How to complete this task –
Lines before the one containing "Eu3Tl2Zr2Se8 is 1.19 212" are left out; copy that line and every later line through the end of the data exactly.

Dataset entries:
────
Estimates, from a fitted model

Columns: ML-estimated energy gap [electron volts]; ML-estimated highest zone-center phonon frequency [cm^-1]
Eu3Tl2Zr2Se8 is 1.19 212
Mg2MoSeO7 is 4.56 998
C0.98MgO2.5Ge0.5 (Pnma) is 4.98 1455
CsPbBr0.11Cl2.89 is 2.97 178
Na2SbInSe4 is 1.73 212
Cu0.05Li0.95GaO2 is 3.51 743
Ge0.8Sn0.2Se is 1.01 220
Bi3Se2ClO11 is 3.59 927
────
Reply to the exercise –
Eu3Tl2Zr2Se8 is 1.19 212
Mg2MoSeO7 is 4.56 998
C0.98MgO2.5Ge0.5 (Pnma) is 4.98 1455
CsPbBr0.11Cl2.89 is 2.97 178
Na2SbInSe4 is 1.73 212
Cu0.05Li0.95GaO2 is 3.51 743
Ge0.8Sn0.2Se is 1.01 220
Bi3Se2ClO11 is 3.59 927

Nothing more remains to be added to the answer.